▸ Work instructions
Quote exactly and only this range of lines in the data below: the line that holds "(bonded to 2" to the line that holds "at the carbon", both included.

▸ Listed entries
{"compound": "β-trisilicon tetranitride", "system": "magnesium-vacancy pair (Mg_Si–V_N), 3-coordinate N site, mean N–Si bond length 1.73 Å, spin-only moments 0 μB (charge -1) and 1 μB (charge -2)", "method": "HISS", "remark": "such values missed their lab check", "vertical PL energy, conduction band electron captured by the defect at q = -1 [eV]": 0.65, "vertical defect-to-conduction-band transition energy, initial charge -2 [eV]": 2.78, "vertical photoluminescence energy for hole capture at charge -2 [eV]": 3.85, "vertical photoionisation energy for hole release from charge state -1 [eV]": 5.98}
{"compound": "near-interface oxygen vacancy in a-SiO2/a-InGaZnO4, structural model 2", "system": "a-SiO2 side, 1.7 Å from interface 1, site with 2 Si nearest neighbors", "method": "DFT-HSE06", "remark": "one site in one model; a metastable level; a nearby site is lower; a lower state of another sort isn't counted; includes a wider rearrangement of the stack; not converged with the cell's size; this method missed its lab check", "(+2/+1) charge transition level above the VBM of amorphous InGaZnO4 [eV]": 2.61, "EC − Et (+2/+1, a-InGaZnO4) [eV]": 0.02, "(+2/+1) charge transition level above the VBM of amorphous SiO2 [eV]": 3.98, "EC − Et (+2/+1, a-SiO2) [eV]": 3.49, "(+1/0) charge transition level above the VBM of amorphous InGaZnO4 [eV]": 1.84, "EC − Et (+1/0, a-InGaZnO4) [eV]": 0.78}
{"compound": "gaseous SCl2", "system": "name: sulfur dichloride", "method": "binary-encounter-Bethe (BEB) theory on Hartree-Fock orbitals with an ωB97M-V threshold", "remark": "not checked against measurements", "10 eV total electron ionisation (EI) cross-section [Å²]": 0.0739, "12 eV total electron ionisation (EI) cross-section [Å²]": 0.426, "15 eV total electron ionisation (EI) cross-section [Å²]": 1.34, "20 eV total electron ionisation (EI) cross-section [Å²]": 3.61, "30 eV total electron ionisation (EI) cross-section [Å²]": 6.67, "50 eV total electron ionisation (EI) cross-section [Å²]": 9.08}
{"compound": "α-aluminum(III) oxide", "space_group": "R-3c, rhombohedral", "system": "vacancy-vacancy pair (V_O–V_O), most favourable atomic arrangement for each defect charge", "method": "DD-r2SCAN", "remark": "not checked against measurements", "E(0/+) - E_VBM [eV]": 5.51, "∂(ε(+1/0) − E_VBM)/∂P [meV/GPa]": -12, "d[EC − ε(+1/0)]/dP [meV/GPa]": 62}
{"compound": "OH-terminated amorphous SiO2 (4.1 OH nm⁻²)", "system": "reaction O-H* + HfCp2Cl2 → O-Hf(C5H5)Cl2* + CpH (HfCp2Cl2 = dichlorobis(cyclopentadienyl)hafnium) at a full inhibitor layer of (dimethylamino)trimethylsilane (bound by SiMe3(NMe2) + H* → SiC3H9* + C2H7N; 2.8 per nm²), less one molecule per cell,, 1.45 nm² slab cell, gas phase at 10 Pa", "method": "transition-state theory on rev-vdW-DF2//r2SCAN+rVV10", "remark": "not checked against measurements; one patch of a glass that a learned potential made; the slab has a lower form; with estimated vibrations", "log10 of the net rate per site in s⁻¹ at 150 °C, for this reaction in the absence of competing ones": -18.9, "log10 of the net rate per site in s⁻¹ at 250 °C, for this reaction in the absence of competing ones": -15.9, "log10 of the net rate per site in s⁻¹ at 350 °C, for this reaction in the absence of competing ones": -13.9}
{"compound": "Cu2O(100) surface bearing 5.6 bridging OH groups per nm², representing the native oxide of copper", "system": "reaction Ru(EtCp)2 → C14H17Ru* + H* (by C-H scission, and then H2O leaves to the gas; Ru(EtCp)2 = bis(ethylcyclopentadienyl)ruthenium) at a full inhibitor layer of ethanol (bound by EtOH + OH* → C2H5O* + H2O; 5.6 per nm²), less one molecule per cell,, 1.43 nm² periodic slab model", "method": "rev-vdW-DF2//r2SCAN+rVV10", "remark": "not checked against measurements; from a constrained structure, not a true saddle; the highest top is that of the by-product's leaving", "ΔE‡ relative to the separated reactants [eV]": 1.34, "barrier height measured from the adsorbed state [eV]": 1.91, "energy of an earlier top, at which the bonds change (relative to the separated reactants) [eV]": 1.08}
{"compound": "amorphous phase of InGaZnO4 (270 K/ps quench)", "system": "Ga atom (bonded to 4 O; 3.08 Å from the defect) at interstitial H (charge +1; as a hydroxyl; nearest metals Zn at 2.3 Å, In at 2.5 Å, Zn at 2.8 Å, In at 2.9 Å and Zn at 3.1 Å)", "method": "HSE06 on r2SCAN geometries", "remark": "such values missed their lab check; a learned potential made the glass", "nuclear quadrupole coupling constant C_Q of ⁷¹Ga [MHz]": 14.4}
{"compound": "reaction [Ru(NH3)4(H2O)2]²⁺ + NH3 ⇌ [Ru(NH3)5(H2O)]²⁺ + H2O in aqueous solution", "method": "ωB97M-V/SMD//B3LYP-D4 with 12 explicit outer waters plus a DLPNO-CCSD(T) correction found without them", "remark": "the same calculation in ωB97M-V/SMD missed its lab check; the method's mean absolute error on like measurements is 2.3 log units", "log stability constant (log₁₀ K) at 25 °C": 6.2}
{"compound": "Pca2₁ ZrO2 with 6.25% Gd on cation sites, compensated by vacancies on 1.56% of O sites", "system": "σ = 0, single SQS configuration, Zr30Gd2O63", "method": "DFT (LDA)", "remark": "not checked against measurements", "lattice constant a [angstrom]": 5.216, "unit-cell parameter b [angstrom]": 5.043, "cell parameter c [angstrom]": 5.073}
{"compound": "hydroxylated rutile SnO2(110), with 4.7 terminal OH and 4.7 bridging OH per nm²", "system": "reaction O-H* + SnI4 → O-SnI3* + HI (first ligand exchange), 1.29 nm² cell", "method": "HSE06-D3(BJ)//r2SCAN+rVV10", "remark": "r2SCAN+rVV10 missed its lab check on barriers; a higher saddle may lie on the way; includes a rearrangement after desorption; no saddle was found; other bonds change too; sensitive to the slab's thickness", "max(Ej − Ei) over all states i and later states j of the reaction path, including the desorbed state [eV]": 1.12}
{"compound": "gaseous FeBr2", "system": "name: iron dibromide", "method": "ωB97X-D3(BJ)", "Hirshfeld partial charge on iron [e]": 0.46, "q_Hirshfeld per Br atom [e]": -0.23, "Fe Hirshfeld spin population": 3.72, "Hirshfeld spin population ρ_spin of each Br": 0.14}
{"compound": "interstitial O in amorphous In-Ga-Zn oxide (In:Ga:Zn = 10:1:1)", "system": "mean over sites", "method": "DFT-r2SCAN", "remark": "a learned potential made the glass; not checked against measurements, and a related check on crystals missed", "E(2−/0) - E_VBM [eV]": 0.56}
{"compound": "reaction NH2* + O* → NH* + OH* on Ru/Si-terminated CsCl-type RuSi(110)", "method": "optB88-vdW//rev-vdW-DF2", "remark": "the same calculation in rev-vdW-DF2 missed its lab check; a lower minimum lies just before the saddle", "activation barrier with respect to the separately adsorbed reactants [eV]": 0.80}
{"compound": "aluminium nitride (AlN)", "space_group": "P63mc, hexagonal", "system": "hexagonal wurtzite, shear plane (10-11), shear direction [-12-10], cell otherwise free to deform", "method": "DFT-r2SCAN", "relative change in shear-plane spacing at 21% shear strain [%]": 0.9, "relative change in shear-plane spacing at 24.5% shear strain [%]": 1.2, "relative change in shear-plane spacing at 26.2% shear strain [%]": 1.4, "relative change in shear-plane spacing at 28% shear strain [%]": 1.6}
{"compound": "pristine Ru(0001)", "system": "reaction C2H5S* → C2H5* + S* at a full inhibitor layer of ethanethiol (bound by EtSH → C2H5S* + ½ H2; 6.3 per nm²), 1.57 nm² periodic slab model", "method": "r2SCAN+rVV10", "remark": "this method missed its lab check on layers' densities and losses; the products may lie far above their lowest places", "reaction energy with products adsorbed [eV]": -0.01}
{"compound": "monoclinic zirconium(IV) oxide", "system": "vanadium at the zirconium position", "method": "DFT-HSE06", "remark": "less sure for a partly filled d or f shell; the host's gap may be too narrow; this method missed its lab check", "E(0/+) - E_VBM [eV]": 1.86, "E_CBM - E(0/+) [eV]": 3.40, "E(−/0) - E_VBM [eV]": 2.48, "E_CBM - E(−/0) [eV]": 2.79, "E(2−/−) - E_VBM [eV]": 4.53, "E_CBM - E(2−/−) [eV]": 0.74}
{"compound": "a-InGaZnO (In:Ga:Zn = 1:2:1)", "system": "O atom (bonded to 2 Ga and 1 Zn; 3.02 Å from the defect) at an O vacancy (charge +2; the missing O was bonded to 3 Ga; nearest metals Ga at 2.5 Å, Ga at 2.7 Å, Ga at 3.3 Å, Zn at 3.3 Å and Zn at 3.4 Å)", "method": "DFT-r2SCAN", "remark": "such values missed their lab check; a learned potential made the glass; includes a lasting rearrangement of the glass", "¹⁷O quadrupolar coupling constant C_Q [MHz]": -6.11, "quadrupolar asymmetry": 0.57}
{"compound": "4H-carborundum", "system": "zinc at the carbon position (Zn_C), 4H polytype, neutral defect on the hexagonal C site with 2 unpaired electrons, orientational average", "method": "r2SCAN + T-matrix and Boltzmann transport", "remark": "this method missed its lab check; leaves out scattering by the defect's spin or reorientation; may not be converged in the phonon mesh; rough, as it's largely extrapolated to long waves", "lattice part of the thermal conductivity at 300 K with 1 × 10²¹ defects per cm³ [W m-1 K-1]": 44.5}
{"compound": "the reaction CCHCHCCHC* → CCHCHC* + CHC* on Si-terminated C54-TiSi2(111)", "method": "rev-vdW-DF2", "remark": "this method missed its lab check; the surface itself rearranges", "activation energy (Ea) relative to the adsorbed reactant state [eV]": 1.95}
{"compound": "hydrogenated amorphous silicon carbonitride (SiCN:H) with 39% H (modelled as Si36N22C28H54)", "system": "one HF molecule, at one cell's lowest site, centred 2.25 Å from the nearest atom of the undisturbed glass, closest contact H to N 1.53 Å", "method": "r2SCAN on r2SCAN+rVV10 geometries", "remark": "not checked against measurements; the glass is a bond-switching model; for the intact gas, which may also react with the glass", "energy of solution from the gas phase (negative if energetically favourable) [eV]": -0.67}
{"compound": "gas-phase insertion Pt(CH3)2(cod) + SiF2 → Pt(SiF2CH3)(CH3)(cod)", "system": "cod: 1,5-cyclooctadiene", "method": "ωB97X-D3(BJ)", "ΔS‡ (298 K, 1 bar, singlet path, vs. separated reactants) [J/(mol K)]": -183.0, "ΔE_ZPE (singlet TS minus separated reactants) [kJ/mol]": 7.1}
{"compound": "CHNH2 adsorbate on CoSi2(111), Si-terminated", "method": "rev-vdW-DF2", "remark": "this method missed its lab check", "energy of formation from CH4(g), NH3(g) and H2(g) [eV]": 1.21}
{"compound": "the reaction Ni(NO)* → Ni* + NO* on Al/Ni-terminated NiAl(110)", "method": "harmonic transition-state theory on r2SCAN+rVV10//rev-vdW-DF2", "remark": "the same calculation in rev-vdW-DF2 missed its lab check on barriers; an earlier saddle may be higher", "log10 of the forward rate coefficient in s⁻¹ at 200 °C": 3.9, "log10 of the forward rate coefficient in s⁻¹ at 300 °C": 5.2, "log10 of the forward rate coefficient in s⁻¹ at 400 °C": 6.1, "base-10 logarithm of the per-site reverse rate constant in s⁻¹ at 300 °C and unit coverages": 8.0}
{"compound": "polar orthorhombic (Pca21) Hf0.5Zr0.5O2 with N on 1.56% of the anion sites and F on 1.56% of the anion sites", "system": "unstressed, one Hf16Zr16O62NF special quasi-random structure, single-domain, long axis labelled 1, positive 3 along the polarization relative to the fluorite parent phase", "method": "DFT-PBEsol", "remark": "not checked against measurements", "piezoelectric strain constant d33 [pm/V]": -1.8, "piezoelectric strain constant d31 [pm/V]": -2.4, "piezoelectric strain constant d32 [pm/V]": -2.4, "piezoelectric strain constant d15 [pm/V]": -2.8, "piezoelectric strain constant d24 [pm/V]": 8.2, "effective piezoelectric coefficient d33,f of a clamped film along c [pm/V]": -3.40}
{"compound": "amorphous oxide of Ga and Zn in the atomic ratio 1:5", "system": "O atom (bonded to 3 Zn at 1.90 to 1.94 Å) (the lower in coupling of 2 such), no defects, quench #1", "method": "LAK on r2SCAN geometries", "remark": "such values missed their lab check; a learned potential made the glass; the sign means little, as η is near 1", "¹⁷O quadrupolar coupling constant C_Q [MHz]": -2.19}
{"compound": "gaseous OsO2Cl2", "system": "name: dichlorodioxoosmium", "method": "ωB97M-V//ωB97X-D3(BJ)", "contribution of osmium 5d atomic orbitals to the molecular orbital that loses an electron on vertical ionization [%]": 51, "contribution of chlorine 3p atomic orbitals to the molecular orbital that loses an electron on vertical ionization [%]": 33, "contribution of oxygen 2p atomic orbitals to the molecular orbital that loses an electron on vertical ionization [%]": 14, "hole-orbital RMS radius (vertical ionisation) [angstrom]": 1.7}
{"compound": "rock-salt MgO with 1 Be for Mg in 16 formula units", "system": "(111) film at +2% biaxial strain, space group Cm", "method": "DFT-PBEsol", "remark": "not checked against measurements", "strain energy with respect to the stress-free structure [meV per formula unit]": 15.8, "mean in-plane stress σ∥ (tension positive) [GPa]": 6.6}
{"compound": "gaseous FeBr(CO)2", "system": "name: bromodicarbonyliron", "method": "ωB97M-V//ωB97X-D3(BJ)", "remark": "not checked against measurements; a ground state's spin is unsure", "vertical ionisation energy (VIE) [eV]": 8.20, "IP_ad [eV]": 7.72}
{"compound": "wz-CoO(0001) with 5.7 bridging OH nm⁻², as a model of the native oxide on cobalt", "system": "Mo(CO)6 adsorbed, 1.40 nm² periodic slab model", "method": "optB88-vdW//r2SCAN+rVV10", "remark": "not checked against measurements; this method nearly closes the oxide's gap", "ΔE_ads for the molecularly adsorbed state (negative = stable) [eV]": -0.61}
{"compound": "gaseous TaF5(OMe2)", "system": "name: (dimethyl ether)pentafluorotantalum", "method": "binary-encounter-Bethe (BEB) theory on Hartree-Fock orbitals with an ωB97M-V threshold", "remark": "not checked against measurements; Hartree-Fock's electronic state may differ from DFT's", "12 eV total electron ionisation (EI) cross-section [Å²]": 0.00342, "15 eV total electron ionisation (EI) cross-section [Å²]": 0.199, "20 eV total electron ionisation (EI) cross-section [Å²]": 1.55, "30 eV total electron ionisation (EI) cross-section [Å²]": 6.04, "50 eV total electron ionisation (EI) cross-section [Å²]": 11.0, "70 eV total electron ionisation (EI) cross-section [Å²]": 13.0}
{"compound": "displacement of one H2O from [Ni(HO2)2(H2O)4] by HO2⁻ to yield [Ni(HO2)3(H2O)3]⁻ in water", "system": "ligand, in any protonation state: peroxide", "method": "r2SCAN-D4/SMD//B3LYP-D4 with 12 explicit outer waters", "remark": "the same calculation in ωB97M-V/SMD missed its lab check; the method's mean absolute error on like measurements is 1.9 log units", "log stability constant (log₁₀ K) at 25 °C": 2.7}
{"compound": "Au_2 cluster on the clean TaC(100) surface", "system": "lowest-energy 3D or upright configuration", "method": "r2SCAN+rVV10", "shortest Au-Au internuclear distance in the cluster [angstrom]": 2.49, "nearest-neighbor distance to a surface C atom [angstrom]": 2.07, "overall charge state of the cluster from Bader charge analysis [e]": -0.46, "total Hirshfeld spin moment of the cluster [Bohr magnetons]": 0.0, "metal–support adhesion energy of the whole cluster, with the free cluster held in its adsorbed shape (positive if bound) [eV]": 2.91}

▸ Solution to this problem
{"compound": "a-InGaZnO (In:Ga:Zn = 1:2:1)", "system": "O atom (bonded to 2 Ga and 1 Zn; 3.02 Å from the defect) at an O vacancy (charge +2; the missing O was bonded to 3 Ga; nearest metals Ga at 2.5 Å, Ga at 2.7 Å, Ga at 3.3 Å, Zn at 3.3 Å and Zn at 3.4 Å)", "method": "DFT-r2SCAN", "remark": "such values missed their lab check; a learned potential made the glass; includes a lasting rearrangement of the glass", "¹⁷O quadrupolar coupling constant C_Q [MHz]": -6.11, "quadrupolar asymmetry": 0.57}
{"compound": "4H-carborundum", "system": "zinc at the carbon position (Zn_C), 4H polytype, neutral defect on the hexagonal C site with 2 unpaired electrons, orientational average", "method": "r2SCAN + T-matrix and Boltzmann transport", "remark": "this method missed its lab check; leaves out scattering by the defect's spin or reorientation; may not be converged in the phonon mesh; rough, as it's largely extrapolated to long waves", "lattice part of the thermal conductivity at 300 K with 1 × 10²¹ defects per cm³ [W m-1 K-1]": 44.5}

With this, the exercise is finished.